**AIM OF THE EXERCISE**
Tally up the lines below with "method" in them. Answer with the number only.

**THE DATA**
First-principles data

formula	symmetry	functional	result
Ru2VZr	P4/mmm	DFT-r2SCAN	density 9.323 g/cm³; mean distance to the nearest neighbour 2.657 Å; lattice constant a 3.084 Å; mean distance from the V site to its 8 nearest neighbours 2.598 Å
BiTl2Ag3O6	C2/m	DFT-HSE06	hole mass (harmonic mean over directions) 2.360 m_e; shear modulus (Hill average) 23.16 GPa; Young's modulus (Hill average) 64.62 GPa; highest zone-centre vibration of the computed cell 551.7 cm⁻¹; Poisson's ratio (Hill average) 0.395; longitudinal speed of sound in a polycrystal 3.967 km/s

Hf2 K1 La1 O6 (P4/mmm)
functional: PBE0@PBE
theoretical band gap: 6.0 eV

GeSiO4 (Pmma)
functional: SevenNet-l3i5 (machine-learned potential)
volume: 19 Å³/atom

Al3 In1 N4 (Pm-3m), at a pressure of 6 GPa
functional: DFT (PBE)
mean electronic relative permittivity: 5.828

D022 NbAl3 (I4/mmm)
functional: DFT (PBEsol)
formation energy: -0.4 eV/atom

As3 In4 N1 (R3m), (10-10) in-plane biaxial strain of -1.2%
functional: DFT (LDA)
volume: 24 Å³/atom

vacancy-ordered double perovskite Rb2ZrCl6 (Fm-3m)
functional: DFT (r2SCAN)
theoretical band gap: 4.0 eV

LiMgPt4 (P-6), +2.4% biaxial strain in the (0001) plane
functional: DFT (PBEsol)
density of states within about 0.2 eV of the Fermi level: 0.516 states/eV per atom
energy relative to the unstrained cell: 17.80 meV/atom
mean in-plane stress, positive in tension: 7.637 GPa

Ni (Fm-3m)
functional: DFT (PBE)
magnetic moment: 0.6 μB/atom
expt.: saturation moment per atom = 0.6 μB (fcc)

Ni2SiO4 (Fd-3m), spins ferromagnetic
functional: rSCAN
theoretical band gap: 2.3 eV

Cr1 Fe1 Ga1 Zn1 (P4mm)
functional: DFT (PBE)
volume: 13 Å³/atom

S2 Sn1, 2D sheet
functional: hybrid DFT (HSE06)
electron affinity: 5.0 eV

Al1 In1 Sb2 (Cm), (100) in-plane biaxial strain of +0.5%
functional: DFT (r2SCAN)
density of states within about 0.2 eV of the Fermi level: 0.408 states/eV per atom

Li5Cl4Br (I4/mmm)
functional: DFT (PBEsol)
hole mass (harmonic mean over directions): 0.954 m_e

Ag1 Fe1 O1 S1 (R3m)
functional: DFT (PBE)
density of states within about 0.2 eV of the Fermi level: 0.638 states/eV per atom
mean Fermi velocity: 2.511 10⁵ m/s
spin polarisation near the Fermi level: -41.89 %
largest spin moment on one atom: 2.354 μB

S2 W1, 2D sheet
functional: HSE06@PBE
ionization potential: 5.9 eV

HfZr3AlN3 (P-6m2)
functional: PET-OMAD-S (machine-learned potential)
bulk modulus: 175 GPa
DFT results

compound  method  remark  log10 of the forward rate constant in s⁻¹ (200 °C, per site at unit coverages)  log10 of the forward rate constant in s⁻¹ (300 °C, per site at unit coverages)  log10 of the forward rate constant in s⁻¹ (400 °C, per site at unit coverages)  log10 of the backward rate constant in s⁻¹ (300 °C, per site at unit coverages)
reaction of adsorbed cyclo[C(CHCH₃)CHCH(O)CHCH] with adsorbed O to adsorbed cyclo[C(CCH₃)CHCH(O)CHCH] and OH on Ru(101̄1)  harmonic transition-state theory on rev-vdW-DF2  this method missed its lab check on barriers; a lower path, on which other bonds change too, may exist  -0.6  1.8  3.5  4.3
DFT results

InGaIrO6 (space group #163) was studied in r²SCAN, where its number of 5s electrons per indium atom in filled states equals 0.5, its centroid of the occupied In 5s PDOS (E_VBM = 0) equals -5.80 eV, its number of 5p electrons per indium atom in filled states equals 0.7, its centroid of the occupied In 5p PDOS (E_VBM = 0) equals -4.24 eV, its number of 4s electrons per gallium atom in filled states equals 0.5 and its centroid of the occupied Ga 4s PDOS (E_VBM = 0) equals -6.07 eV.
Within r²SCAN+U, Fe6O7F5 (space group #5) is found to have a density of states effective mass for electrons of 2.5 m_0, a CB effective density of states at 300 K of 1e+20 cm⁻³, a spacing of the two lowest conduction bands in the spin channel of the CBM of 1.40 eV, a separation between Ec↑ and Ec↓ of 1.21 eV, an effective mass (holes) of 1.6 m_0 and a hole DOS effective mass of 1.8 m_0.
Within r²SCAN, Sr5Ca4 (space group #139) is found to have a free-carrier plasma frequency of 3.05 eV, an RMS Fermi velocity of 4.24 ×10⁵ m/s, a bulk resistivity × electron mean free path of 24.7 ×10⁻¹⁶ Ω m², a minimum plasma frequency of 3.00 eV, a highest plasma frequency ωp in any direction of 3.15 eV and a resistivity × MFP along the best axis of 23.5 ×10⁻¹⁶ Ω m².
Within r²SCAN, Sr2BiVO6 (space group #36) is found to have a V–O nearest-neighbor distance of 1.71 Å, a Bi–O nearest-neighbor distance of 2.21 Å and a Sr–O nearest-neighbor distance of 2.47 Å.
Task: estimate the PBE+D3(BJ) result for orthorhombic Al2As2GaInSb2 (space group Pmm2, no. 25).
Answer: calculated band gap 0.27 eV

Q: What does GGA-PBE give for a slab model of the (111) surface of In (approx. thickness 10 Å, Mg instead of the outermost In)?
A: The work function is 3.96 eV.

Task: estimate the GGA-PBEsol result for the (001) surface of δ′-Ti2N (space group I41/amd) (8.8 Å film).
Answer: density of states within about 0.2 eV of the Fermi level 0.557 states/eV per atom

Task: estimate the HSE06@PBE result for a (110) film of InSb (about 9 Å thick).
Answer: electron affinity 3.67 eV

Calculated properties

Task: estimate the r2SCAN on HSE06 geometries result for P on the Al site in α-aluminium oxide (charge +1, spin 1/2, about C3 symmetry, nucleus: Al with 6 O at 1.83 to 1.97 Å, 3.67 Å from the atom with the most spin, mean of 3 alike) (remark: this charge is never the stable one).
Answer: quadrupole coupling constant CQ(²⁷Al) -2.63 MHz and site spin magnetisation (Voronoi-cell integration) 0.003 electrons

**SOLUTION**
2